*WHAT YOU ARE ASKED TO DO*. Each line below must be transcribed with no word changed.

*RECORDS FOR THE EXERCISE*.
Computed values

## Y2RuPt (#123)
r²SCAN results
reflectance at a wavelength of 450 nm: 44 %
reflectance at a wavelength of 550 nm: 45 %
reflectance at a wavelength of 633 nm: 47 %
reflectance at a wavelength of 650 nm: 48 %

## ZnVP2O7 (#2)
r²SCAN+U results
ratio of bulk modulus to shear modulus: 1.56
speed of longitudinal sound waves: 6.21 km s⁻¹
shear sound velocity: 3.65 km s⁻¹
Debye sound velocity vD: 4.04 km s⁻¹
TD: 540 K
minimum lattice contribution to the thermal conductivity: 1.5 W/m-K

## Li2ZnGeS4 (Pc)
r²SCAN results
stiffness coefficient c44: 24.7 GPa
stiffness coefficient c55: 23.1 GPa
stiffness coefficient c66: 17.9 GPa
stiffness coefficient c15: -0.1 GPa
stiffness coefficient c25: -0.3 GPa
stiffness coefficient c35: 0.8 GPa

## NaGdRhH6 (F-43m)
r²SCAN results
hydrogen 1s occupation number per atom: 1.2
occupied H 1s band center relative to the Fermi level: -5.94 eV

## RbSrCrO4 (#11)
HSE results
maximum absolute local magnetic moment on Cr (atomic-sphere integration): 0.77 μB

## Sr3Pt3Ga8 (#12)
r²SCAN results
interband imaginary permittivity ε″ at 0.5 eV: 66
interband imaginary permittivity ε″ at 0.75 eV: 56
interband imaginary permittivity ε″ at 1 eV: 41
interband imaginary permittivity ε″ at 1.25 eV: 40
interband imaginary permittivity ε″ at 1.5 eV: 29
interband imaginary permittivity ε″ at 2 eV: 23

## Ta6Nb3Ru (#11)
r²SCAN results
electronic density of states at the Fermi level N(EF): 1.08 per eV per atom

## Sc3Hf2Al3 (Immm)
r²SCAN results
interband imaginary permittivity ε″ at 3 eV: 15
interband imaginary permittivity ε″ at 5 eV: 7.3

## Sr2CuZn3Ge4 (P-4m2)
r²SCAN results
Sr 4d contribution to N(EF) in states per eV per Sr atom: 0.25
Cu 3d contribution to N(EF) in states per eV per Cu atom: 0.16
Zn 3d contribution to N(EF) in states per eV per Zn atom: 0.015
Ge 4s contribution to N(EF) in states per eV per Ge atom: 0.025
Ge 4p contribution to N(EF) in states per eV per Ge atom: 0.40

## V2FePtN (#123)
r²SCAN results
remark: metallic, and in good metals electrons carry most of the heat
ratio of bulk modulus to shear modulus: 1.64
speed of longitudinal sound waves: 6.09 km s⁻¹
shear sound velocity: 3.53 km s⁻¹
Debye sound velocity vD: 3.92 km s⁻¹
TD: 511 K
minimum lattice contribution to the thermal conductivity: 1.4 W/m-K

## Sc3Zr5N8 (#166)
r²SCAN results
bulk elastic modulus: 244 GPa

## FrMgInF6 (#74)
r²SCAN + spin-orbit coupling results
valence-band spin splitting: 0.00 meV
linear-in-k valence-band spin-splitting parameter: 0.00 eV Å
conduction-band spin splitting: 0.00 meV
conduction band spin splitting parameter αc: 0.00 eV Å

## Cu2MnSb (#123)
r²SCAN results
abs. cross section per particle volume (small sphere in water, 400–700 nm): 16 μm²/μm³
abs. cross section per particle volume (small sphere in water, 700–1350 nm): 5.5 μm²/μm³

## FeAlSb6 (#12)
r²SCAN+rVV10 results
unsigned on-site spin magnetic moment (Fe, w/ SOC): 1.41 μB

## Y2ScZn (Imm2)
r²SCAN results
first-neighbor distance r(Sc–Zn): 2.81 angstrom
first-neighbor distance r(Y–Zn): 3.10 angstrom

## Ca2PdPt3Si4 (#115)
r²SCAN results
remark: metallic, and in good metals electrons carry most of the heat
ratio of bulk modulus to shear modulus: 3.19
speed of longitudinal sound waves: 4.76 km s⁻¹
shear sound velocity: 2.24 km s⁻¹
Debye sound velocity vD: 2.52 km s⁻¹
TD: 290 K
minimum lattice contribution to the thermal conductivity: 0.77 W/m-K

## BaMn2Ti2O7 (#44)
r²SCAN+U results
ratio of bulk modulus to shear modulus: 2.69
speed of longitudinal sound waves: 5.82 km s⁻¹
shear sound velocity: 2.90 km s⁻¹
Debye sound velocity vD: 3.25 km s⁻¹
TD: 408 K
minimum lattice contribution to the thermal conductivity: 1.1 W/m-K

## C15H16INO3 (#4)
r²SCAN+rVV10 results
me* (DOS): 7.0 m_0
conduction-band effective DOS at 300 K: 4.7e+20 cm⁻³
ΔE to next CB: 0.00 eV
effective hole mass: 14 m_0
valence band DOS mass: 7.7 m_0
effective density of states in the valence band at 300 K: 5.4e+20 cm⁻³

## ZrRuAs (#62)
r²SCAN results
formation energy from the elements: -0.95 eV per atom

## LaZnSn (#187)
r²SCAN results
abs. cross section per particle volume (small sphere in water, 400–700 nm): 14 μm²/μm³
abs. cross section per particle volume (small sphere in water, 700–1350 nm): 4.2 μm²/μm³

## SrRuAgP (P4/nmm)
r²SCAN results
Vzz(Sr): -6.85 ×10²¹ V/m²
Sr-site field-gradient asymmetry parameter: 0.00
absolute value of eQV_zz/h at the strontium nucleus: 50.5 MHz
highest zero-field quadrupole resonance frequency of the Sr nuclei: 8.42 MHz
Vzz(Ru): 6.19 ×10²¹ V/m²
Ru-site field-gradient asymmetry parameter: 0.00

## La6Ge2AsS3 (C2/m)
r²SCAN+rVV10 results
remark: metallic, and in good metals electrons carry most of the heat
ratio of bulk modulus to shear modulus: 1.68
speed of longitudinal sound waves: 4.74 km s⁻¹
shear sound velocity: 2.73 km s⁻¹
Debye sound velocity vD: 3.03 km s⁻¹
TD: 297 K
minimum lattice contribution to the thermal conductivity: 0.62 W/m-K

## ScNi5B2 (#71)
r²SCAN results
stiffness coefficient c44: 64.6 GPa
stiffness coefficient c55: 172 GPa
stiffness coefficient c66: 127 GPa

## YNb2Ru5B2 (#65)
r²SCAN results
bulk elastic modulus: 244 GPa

*PROBLEM SOLUTION*.
Computed values

## Y2RuPt (#123)
r²SCAN results
reflectance at a wavelength of 450 nm: 44 %
reflectance at a wavelength of 550 nm: 45 %
reflectance at a wavelength of 633 nm: 47 %
reflectance at a wavelength of 650 nm: 48 %

## ZnVP2O7 (#2)
r²SCAN+U results
ratio of bulk modulus to shear modulus: 1.56
speed of longitudinal sound waves: 6.21 km s⁻¹
shear sound velocity: 3.65 km s⁻¹
Debye sound velocity vD: 4.04 km s⁻¹
TD: 540 K
minimum lattice contribution to the thermal conductivity: 1.5 W/m-K

## Li2ZnGeS4 (Pc)
r²SCAN results
stiffness coefficient c44: 24.7 GPa
stiffness coefficient c55: 23.1 GPa
stiffness coefficient c66: 17.9 GPa
stiffness coefficient c15: -0.1 GPa
stiffness coefficient c25: -0.3 GPa
stiffness coefficient c35: 0.8 GPa

## NaGdRhH6 (F-43m)
r²SCAN results
hydrogen 1s occupation number per atom: 1.2
occupied H 1s band center relative to the Fermi level: -5.94 eV

## RbSrCrO4 (#11)
HSE results
maximum absolute local magnetic moment on Cr (atomic-sphere integration): 0.77 μB

## Sr3Pt3Ga8 (#12)
r²SCAN results
interband imaginary permittivity ε″ at 0.5 eV: 66
interband imaginary permittivity ε″ at 0.75 eV: 56
interband imaginary permittivity ε″ at 1 eV: 41
interband imaginary permittivity ε″ at 1.25 eV: 40
interband imaginary permittivity ε″ at 1.5 eV: 29
interband imaginary permittivity ε″ at 2 eV: 23

## Ta6Nb3Ru (#11)
r²SCAN results
electronic density of states at the Fermi level N(EF): 1.08 per eV per atom

## Sc3Hf2Al3 (Immm)
r²SCAN results
interband imaginary permittivity ε″ at 3 eV: 15
interband imaginary permittivity ε″ at 5 eV: 7.3

## Sr2CuZn3Ge4 (P-4m2)
r²SCAN results
Sr 4d contribution to N(EF) in states per eV per Sr atom: 0.25
Cu 3d contribution to N(EF) in states per eV per Cu atom: 0.16
Zn 3d contribution to N(EF) in states per eV per Zn atom: 0.015
Ge 4s contribution to N(EF) in states per eV per Ge atom: 0.025
Ge 4p contribution to N(EF) in states per eV per Ge atom: 0.40

## V2FePtN (#123)
r²SCAN results
remark: metallic, and in good metals electrons carry most of the heat
ratio of bulk modulus to shear modulus: 1.64
speed of longitudinal sound waves: 6.09 km s⁻¹
shear sound velocity: 3.53 km s⁻¹
Debye sound velocity vD: 3.92 km s⁻¹
TD: 511 K
minimum lattice contribution to the thermal conductivity: 1.4 W/m-K

## Sc3Zr5N8 (#166)
r²SCAN results
bulk elastic modulus: 244 GPa

## FrMgInF6 (#74)
r²SCAN + spin-orbit coupling results
valence-band spin splitting: 0.00 meV
linear-in-k valence-band spin-splitting parameter: 0.00 eV Å
conduction-band spin splitting: 0.00 meV
conduction band spin splitting parameter αc: 0.00 eV Å

## Cu2MnSb (#123)
r²SCAN results
abs. cross section per particle volume (small sphere in water, 400–700 nm): 16 μm²/μm³
abs. cross section per particle volume (small sphere in water, 700–1350 nm): 5.5 μm²/μm³

## FeAlSb6 (#12)
r²SCAN+rVV10 results
unsigned on-site spin magnetic moment (Fe, w/ SOC): 1.41 μB

## Y2ScZn (Imm2)
r²SCAN results
first-neighbor distance r(Sc–Zn): 2.81 angstrom
first-neighbor distance r(Y–Zn): 3.10 angstrom

## Ca2PdPt3Si4 (#115)
r²SCAN results
remark: metallic, and in good metals electrons carry most of the heat
ratio of bulk modulus to shear modulus: 3.19
speed of longitudinal sound waves: 4.76 km s⁻¹
shear sound velocity: 2.24 km s⁻¹
Debye sound velocity vD: 2.52 km s⁻¹
TD: 290 K
minimum lattice contribution to the thermal conductivity: 0.77 W/m-K

## BaMn2Ti2O7 (#44)
r²SCAN+U results
ratio of bulk modulus to shear modulus: 2.69
speed of longitudinal sound waves: 5.82 km s⁻¹
shear sound velocity: 2.90 km s⁻¹
Debye sound velocity vD: 3.25 km s⁻¹
TD: 408 K
minimum lattice contribution to the thermal conductivity: 1.1 W/m-K

## C15H16INO3 (#4)
r²SCAN+rVV10 results
me* (DOS): 7.0 m_0
conduction-band effective DOS at 300 K: 4.7e+20 cm⁻³
ΔE to next CB: 0.00 eV
effective hole mass: 14 m_0
valence band DOS mass: 7.7 m_0
effective density of states in the valence band at 300 K: 5.4e+20 cm⁻³

## ZrRuAs (#62)
r²SCAN results
formation energy from the elements: -0.95 eV per atom

## LaZnSn (#187)
r²SCAN results
abs. cross section per particle volume (small sphere in water, 400–700 nm): 14 μm²/μm³
abs. cross section per particle volume (small sphere in water, 700–1350 nm): 4.2 μm²/μm³

## SrRuAgP (P4/nmm)
r²SCAN results
Vzz(Sr): -6.85 ×10²¹ V/m²
Sr-site field-gradient asymmetry parameter: 0.00
absolute value of eQV_zz/h at the strontium nucleus: 50.5 MHz
highest zero-field quadrupole resonance frequency of the Sr nuclei: 8.42 MHz
Vzz(Ru): 6.19 ×10²¹ V/m²
Ru-site field-gradient asymmetry parameter: 0.00

## La6Ge2AsS3 (C2/m)
r²SCAN+rVV10 results
remark: metallic, and in good metals electrons carry most of the heat
ratio of bulk modulus to shear modulus: 1.68
speed of longitudinal sound waves: 4.74 km s⁻¹
shear sound velocity: 2.73 km s⁻¹
Debye sound velocity vD: 3.03 km s⁻¹
TD: 297 K
minimum lattice contribution to the thermal conductivity: 0.62 W/m-K

## ScNi5B2 (#71)
r²SCAN results
stiffness coefficient c44: 64.6 GPa
stiffness coefficient c55: 172 GPa
stiffness coefficient c66: 127 GPa

## YNb2Ru5B2 (#65)
r²SCAN results
bulk elastic modulus: 244 GPa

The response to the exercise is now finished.